--- What you should do ---
Given the records below, would you repeat exactly the lines that begin at the one containing "Task: estimate the linear" and end at the one containing "A: The net spin", inclusive?

--- Records supplied ---
═══
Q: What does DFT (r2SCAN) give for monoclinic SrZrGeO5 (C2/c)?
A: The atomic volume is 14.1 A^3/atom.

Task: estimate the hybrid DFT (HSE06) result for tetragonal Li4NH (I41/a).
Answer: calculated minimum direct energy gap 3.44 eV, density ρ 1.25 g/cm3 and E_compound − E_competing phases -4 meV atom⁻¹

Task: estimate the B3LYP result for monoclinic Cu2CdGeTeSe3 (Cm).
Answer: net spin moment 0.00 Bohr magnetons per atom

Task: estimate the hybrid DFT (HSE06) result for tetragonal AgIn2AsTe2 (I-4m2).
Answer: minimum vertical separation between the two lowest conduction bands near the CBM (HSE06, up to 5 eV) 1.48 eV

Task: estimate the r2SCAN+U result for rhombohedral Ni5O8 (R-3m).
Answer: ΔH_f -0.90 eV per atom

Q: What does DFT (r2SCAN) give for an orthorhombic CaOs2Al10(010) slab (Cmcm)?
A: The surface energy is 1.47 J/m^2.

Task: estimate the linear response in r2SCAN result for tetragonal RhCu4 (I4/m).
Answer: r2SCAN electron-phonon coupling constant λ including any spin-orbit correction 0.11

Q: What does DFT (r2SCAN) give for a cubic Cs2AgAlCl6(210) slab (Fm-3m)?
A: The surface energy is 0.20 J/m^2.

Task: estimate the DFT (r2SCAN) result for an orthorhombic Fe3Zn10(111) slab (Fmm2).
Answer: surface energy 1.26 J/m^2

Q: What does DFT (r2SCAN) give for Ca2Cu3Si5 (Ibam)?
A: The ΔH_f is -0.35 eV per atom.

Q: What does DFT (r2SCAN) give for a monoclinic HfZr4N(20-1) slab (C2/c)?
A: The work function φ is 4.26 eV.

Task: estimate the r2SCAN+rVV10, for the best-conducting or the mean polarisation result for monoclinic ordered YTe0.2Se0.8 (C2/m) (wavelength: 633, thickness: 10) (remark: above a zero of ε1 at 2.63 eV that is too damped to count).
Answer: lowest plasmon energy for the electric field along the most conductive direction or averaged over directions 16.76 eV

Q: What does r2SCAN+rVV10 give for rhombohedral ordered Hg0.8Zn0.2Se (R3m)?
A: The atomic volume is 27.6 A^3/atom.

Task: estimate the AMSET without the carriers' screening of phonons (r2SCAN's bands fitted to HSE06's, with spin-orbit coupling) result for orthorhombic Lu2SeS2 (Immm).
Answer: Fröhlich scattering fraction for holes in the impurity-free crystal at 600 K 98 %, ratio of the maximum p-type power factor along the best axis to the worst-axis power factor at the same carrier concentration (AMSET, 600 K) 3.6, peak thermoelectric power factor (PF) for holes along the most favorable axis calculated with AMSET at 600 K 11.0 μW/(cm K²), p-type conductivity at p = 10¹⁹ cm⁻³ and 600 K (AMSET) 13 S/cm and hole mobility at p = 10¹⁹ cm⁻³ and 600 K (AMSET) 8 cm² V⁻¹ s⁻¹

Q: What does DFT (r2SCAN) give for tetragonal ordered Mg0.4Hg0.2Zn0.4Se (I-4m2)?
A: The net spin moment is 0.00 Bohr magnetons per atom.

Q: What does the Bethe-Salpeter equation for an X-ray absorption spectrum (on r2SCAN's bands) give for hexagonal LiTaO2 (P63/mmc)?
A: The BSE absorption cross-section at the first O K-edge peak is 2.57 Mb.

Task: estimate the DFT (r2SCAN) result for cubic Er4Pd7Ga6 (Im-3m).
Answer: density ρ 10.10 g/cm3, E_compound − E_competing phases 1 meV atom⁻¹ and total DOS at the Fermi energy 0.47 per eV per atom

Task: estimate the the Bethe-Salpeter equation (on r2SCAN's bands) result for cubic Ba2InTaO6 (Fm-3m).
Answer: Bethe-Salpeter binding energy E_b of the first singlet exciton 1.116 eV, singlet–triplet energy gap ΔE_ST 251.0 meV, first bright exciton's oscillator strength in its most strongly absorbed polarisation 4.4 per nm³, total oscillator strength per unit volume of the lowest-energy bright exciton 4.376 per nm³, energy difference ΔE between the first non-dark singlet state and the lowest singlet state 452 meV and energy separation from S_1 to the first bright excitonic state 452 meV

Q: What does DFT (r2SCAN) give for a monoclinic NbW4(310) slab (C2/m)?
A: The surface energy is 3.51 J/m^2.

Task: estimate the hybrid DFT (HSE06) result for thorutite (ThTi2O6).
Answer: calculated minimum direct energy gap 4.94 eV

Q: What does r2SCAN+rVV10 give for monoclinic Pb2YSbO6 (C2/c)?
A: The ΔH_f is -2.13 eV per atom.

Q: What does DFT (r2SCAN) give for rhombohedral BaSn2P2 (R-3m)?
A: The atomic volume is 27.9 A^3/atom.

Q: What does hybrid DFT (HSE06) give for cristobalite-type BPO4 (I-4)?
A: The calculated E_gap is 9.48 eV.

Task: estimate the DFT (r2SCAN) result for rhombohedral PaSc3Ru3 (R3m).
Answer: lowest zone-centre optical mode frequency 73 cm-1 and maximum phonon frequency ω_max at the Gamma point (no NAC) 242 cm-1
═══
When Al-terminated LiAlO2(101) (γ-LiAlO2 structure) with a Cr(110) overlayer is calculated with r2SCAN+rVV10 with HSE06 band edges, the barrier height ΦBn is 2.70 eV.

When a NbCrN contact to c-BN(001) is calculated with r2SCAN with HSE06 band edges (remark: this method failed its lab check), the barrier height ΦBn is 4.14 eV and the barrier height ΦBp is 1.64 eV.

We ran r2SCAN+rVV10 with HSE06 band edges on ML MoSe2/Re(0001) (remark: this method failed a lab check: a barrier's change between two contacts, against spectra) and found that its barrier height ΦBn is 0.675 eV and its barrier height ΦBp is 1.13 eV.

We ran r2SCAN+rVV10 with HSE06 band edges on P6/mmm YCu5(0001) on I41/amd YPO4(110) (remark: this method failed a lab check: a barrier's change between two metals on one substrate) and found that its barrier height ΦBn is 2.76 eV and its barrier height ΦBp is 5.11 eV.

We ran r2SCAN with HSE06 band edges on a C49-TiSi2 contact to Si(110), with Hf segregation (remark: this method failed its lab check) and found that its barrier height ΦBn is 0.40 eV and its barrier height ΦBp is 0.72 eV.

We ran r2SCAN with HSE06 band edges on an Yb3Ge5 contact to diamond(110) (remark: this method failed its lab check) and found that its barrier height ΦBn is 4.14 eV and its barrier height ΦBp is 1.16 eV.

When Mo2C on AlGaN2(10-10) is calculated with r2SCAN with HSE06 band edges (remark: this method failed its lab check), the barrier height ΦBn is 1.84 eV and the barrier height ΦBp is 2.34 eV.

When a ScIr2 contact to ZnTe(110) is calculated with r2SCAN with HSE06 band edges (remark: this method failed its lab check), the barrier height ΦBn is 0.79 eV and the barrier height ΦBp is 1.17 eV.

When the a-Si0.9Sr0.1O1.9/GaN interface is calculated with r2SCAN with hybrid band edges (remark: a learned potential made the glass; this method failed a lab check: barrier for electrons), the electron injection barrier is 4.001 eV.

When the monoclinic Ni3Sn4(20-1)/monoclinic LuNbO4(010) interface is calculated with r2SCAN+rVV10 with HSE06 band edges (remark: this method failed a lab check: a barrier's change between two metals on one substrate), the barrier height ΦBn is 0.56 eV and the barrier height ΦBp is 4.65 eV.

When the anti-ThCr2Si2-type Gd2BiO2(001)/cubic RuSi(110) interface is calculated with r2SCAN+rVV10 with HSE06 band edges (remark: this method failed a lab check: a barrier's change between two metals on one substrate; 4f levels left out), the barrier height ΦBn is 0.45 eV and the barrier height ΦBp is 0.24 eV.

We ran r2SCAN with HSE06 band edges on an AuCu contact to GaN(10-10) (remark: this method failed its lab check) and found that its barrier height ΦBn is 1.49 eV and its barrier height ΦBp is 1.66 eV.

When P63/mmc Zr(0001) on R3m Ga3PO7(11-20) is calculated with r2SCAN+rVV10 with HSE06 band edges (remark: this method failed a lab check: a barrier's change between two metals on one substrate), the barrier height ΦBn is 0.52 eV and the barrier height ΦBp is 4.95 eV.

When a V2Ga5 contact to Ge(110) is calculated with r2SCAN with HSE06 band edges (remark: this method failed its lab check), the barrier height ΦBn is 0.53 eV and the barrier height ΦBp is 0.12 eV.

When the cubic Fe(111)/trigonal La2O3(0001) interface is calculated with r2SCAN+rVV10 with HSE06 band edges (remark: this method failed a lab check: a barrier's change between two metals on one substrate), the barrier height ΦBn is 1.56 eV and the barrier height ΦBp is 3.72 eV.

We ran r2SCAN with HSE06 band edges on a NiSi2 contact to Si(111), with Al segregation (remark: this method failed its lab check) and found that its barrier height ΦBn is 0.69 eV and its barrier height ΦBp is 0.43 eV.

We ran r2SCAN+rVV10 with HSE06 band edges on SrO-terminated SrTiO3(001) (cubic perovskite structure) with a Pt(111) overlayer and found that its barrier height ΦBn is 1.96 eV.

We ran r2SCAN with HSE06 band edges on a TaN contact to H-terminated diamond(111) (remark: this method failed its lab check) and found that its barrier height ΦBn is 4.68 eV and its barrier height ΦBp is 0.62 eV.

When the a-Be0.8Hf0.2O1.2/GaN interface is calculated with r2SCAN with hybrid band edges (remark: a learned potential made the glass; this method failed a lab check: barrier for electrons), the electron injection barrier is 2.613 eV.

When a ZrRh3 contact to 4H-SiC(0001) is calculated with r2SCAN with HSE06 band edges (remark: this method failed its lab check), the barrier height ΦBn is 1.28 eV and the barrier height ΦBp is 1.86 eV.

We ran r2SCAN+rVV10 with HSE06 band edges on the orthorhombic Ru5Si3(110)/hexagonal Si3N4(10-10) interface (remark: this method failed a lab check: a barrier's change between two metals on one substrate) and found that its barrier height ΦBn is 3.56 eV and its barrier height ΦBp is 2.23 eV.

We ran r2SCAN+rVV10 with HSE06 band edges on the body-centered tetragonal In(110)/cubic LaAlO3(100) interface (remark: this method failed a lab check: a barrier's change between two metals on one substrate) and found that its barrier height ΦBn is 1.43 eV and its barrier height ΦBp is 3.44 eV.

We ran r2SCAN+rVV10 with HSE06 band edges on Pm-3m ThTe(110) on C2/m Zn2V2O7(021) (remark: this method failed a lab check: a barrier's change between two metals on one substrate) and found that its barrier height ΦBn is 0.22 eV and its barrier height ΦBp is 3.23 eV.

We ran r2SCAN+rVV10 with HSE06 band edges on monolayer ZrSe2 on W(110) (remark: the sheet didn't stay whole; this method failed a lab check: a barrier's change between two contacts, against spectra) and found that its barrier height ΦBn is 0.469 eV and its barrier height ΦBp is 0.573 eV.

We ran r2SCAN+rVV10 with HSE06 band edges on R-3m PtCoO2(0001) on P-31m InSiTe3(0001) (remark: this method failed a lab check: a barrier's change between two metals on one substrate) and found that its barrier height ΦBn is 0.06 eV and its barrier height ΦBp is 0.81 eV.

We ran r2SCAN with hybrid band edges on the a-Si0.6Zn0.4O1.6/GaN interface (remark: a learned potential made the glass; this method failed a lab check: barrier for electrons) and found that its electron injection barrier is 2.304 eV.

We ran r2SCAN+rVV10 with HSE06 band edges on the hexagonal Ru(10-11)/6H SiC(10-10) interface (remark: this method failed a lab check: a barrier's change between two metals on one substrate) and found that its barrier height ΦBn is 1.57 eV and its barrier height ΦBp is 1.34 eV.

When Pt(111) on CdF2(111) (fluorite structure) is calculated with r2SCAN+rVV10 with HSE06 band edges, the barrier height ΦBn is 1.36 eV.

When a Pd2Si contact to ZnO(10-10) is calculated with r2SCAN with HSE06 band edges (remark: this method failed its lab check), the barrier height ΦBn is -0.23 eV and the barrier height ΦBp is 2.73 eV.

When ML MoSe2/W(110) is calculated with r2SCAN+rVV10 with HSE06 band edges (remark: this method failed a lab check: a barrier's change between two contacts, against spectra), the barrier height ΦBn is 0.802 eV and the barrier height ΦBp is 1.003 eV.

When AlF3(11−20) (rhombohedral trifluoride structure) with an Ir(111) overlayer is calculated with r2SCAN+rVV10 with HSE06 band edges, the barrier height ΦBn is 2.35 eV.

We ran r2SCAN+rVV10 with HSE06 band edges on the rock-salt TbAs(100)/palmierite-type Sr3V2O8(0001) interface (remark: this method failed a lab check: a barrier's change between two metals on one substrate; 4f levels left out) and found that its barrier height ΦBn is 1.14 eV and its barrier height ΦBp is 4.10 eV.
═══
--- Output below ---
Task: estimate the linear response in r2SCAN result for tetragonal RhCu4 (I4/m).
Answer: r2SCAN electron-phonon coupling constant λ including any spin-orbit correction 0.11

Q: What does DFT (r2SCAN) give for a cubic Cs2AgAlCl6(210) slab (Fm-3m)?
A: The surface energy is 0.20 J/m^2.

Task: estimate the DFT (r2SCAN) result for an orthorhombic Fe3Zn10(111) slab (Fmm2).
Answer: surface energy 1.26 J/m^2

Q: What does DFT (r2SCAN) give for Ca2Cu3Si5 (Ibam)?
A: The ΔH_f is -0.35 eV per atom.

Q: What does DFT (r2SCAN) give for a monoclinic HfZr4N(20-1) slab (C2/c)?
A: The work function φ is 4.26 eV.

Task: estimate the r2SCAN+rVV10, for the best-conducting or the mean polarisation result for monoclinic ordered YTe0.2Se0.8 (C2/m) (wavelength: 633, thickness: 10) (remark: above a zero of ε1 at 2.63 eV that is too damped to count).
Answer: lowest plasmon energy for the electric field along the most conductive direction or averaged over directions 16.76 eV

Q: What does r2SCAN+rVV10 give for rhombohedral ordered Hg0.8Zn0.2Se (R3m)?
A: The atomic volume is 27.6 A^3/atom.

Task: estimate the AMSET without the carriers' screening of phonons (r2SCAN's bands fitted to HSE06's, with spin-orbit coupling) result for orthorhombic Lu2SeS2 (Immm).
Answer: Fröhlich scattering fraction for holes in the impurity-free crystal at 600 K 98 %, ratio of the maximum p-type power factor along the best axis to the worst-axis power factor at the same carrier concentration (AMSET, 600 K) 3.6, peak thermoelectric power factor (PF) for holes along the most favorable axis calculated with AMSET at 600 K 11.0 μW/(cm K²), p-type conductivity at p = 10¹⁹ cm⁻³ and 600 K (AMSET) 13 S/cm and hole mobility at p = 10¹⁹ cm⁻³ and 600 K (AMSET) 8 cm² V⁻¹ s⁻¹

Q: What does DFT (r2SCAN) give for tetragonal ordered Mg0.4Hg0.2Zn0.4Se (I-4m2)?
A: The net spin moment is 0.00 Bohr magnetons per atom.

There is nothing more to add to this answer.